Required action » Once the line containing "According to ML-r2SCAN, Ba7Sr4Ca7" is located, output it and every line after it through the end of the records, exactly as written and nothing else.

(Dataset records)
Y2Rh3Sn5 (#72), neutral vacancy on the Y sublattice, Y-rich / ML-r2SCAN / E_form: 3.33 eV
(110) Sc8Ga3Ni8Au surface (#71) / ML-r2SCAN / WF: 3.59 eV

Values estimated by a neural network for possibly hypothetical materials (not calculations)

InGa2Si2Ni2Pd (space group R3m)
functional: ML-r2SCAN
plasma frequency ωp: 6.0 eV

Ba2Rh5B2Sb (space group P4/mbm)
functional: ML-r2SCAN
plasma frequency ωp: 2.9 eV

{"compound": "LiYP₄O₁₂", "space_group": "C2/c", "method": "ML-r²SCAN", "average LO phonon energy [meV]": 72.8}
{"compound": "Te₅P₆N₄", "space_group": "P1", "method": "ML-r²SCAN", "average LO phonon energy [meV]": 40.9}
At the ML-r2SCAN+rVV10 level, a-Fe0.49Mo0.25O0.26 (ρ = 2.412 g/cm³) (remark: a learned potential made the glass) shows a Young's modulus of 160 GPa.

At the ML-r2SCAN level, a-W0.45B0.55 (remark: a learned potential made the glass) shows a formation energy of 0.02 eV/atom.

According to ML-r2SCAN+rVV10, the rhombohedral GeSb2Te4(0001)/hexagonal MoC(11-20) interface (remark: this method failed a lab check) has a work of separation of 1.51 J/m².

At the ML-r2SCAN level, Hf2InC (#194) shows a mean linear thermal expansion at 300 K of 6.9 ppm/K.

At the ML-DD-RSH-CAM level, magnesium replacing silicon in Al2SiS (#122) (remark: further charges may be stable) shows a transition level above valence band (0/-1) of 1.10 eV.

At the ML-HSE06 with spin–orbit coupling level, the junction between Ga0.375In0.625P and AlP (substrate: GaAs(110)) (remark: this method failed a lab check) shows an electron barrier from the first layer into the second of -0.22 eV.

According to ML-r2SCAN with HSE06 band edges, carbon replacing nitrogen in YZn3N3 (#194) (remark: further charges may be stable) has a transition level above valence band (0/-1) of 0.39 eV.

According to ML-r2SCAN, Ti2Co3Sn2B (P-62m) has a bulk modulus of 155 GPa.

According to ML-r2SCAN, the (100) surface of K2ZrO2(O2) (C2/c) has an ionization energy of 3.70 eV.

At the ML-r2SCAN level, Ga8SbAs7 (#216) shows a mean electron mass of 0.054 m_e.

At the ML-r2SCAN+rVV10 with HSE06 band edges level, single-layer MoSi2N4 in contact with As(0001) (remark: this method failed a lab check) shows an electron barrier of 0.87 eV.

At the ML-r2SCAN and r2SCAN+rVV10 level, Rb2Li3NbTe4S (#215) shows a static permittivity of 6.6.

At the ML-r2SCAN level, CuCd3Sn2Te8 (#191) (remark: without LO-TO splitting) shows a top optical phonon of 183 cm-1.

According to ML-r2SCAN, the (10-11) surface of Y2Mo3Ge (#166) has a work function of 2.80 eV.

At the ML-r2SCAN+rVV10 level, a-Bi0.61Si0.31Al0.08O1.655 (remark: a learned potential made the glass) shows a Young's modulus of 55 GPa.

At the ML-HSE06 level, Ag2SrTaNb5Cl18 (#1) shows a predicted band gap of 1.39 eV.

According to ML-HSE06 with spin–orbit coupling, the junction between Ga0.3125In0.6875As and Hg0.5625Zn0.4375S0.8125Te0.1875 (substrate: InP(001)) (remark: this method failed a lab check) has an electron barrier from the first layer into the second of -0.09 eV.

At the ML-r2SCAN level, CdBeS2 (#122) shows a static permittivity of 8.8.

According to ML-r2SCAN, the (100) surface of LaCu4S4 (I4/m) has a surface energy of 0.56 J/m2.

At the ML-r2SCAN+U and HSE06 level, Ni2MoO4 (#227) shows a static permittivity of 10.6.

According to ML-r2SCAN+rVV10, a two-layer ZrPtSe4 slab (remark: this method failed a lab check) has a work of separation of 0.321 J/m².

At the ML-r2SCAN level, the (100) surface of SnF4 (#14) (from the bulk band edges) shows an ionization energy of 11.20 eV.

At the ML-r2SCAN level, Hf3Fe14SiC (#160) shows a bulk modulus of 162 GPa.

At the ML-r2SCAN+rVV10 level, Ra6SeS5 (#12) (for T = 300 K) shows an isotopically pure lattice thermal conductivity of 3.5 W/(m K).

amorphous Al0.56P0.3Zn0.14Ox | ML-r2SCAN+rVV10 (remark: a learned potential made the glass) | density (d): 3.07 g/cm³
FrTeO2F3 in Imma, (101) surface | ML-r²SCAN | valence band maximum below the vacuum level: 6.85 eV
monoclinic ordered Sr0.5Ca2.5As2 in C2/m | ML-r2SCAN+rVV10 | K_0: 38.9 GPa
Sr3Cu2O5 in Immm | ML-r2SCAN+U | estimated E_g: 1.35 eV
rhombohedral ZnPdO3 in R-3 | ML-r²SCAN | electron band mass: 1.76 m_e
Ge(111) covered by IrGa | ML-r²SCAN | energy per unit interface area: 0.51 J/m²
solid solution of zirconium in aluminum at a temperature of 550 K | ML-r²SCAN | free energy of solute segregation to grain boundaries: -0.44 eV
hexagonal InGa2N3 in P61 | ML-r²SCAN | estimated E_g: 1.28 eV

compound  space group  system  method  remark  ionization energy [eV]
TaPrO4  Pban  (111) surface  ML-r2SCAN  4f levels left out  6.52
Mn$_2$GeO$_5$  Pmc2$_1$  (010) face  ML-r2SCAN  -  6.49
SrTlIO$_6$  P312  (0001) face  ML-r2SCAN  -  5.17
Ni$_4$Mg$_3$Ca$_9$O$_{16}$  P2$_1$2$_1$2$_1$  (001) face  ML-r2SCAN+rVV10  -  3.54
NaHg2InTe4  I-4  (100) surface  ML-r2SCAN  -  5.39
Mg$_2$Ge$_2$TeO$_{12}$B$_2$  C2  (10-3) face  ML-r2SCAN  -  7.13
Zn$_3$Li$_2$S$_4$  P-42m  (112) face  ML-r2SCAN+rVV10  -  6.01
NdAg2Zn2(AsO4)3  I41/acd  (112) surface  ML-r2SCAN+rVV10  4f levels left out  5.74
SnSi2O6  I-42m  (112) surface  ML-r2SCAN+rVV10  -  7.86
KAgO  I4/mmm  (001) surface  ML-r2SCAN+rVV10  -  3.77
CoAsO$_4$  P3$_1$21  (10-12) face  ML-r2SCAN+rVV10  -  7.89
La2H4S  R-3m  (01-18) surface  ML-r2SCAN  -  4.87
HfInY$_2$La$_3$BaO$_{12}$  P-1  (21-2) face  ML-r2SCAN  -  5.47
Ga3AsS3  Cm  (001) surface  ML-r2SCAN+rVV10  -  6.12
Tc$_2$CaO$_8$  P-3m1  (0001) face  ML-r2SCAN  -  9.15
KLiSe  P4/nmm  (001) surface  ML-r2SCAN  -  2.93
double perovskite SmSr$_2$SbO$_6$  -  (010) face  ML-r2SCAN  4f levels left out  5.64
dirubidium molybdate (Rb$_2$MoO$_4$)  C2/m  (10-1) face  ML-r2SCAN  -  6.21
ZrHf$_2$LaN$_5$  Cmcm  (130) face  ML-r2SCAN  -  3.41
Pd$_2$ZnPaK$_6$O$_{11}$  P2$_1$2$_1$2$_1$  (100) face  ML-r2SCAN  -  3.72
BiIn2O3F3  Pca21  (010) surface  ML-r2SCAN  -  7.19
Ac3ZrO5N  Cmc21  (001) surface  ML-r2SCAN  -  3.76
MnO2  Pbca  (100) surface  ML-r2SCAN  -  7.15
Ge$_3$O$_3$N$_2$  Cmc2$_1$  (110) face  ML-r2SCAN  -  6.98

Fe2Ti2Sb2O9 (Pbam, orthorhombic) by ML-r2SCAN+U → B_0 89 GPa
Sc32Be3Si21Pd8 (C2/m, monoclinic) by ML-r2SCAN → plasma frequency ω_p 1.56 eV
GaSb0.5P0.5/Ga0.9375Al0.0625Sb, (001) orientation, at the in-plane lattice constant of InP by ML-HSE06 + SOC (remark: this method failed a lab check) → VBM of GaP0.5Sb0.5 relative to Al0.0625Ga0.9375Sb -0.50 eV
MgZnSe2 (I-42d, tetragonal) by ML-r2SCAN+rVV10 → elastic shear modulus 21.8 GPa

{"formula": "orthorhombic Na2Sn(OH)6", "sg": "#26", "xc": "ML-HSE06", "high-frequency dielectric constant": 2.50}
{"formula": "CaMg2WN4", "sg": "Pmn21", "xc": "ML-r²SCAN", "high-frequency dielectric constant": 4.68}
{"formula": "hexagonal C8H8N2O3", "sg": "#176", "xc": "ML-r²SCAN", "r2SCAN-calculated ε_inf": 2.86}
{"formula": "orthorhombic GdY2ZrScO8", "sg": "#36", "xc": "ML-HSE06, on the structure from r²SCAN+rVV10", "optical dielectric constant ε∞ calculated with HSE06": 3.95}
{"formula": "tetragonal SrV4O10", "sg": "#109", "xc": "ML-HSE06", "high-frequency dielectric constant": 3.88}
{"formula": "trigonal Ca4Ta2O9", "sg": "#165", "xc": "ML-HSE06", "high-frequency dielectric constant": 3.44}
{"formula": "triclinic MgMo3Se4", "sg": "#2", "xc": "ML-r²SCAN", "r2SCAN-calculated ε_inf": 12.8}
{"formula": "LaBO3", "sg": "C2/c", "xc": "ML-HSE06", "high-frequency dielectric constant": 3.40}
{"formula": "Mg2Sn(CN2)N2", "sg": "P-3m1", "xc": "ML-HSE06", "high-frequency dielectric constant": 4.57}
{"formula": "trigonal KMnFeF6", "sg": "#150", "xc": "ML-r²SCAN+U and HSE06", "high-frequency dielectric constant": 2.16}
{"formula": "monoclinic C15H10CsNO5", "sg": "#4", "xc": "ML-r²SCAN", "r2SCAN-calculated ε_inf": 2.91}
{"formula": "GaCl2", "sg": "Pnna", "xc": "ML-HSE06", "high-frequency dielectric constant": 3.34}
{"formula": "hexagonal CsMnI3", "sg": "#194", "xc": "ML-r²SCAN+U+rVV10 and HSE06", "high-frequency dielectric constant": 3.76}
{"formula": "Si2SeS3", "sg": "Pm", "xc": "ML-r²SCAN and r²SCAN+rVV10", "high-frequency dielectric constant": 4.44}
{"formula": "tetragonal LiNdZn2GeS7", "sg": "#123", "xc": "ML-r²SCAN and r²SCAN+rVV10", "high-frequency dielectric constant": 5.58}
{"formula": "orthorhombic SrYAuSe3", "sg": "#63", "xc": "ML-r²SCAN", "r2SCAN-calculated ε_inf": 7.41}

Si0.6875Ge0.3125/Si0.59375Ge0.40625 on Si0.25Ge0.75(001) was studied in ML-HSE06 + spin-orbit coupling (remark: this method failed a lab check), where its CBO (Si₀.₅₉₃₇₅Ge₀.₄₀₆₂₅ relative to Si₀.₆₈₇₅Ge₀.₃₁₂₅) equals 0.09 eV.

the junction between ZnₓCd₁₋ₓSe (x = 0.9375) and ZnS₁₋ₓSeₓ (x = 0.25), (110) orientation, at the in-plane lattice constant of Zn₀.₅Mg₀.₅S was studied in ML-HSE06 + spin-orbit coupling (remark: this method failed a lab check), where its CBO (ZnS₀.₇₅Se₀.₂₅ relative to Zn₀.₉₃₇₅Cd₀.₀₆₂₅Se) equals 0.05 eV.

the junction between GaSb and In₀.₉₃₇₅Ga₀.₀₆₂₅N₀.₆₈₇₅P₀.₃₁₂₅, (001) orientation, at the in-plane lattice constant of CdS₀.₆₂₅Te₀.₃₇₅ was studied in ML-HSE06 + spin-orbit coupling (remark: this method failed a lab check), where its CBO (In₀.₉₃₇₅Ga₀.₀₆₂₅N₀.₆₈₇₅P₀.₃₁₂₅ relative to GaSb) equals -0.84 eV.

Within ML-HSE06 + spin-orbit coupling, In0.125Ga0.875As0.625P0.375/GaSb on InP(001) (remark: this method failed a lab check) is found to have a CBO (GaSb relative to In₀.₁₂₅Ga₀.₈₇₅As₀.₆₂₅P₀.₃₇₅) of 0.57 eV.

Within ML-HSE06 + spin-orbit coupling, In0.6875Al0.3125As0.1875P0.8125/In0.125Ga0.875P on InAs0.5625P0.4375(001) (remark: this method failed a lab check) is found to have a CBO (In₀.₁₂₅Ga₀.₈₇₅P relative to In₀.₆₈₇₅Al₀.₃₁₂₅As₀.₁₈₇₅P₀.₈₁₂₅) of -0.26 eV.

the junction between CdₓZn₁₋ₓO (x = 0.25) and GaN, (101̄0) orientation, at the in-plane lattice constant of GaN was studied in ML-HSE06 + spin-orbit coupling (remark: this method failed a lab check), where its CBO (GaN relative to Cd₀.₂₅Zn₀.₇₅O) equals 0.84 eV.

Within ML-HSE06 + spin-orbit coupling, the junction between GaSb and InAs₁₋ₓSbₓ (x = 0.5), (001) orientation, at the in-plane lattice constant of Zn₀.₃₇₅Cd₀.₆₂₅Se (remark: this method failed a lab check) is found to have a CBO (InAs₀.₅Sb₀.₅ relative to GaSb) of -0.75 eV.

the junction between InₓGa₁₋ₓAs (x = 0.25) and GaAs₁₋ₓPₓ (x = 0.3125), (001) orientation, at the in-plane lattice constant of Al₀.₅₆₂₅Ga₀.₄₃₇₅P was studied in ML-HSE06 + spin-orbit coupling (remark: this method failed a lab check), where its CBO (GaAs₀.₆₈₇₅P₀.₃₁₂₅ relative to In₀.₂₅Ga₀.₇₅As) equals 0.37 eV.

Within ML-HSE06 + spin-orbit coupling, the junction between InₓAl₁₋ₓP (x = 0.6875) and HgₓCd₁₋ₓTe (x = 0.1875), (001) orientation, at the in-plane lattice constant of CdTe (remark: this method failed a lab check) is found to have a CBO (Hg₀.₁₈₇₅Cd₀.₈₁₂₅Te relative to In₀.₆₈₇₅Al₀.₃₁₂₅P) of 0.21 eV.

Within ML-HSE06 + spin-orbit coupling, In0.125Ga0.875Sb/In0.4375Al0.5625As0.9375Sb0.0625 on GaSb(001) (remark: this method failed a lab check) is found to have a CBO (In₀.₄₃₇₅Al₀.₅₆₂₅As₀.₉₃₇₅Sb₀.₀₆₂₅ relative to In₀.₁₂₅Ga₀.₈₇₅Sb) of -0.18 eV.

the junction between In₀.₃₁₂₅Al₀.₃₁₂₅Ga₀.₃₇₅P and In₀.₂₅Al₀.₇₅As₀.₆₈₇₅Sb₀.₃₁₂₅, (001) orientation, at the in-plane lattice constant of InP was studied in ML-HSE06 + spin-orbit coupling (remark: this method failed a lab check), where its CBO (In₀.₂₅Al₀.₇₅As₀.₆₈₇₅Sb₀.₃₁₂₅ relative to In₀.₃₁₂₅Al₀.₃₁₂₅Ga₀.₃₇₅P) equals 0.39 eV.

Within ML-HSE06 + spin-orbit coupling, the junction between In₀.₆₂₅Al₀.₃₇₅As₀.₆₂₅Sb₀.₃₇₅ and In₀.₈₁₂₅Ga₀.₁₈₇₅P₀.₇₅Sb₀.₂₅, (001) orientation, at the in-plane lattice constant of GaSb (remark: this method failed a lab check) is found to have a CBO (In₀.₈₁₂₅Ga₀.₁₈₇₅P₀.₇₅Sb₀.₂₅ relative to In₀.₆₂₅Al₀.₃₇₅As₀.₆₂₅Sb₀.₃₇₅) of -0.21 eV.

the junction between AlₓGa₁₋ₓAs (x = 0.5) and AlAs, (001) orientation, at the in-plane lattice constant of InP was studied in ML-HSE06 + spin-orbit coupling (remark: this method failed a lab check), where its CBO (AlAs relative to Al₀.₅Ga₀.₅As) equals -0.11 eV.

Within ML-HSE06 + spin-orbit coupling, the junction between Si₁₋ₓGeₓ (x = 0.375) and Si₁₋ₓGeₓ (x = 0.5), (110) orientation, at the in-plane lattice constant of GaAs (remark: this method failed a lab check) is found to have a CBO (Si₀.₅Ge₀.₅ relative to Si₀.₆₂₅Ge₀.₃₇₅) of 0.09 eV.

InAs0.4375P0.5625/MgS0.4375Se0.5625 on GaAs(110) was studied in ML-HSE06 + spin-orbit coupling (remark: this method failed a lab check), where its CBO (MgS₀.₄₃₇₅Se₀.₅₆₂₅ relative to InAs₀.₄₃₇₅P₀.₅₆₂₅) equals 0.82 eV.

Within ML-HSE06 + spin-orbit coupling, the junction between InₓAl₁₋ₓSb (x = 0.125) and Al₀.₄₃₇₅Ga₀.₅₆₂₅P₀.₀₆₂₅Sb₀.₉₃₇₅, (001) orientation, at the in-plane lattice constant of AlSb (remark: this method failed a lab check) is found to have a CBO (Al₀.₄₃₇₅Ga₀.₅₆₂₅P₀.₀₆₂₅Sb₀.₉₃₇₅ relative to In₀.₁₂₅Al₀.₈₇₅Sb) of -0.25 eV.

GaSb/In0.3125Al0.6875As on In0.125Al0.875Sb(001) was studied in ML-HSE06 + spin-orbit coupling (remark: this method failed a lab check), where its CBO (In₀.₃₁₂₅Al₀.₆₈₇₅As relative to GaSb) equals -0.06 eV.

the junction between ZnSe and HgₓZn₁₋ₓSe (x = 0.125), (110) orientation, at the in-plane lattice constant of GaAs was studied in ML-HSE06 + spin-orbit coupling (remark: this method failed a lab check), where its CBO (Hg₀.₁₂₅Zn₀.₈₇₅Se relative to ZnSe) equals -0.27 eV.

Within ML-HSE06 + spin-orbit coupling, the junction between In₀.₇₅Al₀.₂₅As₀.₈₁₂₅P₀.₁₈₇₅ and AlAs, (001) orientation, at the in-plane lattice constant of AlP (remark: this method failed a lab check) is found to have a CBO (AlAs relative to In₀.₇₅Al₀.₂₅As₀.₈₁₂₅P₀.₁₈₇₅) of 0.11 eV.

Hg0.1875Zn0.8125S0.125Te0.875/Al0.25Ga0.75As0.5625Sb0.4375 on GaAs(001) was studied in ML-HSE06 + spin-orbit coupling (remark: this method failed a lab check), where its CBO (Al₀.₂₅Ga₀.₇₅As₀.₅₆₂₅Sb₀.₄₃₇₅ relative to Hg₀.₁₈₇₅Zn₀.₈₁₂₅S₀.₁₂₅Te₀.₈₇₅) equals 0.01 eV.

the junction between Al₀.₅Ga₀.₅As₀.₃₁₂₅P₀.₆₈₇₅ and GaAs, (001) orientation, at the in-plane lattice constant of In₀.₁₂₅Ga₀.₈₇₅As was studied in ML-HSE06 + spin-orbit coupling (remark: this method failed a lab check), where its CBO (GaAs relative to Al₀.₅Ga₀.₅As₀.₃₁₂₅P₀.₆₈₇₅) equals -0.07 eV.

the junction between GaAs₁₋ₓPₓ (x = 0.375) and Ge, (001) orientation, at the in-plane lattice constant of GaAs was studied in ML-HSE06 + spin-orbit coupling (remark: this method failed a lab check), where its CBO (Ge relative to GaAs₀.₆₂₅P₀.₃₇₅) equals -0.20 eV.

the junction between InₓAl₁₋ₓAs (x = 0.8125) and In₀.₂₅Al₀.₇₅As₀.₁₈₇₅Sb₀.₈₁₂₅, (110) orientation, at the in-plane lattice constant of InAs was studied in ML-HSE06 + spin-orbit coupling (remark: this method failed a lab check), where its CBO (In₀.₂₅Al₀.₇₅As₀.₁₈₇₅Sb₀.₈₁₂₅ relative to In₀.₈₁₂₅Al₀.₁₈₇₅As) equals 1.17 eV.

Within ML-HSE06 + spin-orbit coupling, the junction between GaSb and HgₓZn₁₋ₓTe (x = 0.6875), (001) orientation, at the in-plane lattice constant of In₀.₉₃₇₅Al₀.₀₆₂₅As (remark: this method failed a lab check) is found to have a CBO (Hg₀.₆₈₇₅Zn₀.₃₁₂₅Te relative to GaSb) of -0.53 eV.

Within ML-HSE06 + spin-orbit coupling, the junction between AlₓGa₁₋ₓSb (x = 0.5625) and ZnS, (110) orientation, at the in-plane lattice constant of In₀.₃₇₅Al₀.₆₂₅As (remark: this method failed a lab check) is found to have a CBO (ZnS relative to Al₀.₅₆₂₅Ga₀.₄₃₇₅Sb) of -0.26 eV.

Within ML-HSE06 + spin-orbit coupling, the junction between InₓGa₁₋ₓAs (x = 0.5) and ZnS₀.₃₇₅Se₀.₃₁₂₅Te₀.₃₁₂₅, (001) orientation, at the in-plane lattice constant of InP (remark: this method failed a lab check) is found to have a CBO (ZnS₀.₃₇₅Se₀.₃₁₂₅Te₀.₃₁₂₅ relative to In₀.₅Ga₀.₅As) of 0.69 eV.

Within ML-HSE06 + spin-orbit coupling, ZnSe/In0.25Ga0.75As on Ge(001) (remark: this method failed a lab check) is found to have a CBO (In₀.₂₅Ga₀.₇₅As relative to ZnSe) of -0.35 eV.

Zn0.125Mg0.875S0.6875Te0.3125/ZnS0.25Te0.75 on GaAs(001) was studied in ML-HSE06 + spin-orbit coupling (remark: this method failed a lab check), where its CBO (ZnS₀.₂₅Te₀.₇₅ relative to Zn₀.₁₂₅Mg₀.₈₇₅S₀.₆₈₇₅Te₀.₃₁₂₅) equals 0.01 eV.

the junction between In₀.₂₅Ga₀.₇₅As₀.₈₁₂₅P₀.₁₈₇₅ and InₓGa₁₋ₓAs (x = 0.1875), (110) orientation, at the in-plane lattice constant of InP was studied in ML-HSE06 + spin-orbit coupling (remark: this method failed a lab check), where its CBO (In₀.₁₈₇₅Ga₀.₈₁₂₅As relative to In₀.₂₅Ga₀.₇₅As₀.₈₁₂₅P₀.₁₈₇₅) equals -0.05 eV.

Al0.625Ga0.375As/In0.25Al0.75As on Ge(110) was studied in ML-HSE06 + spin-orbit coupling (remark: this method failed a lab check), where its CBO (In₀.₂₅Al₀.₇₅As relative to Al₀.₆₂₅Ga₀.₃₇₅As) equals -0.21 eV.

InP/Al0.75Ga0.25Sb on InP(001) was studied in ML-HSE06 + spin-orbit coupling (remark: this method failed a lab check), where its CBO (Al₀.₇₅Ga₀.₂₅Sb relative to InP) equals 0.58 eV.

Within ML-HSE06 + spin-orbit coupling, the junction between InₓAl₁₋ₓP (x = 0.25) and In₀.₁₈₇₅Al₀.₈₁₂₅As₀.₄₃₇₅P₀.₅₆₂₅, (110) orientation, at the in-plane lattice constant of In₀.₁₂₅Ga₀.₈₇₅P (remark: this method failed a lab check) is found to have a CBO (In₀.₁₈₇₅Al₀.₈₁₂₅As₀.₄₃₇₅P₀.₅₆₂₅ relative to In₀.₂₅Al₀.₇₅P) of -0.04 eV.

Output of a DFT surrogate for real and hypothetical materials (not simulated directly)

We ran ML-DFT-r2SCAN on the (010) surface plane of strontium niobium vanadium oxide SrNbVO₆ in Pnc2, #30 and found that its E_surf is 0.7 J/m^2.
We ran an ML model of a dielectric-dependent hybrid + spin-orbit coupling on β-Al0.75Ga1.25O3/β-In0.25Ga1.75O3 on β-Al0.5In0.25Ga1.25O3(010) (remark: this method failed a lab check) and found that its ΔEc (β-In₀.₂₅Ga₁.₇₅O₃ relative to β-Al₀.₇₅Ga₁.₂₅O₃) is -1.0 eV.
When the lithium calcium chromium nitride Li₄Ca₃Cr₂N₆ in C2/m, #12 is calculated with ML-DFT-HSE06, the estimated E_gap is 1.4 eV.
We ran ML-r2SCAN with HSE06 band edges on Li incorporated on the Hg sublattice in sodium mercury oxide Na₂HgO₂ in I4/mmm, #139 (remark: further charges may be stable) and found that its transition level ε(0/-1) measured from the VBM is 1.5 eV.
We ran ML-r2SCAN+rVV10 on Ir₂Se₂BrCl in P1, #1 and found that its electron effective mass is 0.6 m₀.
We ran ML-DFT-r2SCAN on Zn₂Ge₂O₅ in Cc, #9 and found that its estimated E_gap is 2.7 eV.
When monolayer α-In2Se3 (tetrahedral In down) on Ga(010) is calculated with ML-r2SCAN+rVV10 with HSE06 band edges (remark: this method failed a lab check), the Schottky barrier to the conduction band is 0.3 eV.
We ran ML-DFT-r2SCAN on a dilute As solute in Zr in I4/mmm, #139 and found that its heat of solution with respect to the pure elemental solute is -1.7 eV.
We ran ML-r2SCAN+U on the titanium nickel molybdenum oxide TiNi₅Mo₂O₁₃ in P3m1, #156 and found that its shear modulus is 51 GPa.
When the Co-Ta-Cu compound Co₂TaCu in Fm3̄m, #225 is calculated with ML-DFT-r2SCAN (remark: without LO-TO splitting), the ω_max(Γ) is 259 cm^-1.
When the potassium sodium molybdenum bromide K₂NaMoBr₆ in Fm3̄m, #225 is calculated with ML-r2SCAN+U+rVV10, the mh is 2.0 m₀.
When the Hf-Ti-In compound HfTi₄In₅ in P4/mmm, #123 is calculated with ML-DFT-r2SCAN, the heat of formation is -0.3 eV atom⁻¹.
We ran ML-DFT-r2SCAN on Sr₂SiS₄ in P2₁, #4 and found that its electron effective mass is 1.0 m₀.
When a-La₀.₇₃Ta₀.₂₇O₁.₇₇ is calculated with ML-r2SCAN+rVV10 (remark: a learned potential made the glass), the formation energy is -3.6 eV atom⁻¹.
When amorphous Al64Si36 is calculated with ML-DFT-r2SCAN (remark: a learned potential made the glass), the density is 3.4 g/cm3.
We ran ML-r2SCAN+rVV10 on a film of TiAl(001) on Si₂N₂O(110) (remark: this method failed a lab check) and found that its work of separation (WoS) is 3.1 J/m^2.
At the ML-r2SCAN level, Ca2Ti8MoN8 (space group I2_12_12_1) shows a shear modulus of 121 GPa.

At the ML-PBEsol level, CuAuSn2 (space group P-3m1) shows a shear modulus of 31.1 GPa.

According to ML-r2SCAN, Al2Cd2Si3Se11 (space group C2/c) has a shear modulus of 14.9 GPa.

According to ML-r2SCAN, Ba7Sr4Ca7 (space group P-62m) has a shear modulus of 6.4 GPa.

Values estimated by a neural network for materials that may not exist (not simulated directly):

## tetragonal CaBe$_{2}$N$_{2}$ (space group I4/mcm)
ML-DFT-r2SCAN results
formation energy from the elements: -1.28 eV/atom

Solution for this task »
According to ML-r2SCAN, Ba7Sr4Ca7 (space group P-62m) has a shear modulus of 6.4 GPa.

Values estimated by a neural network for materials that may not exist (not simulated directly):

## tetragonal CaBe$_{2}$N$_{2}$ (space group I4/mcm)
ML-DFT-r2SCAN results
formation energy from the elements: -1.28 eV/atom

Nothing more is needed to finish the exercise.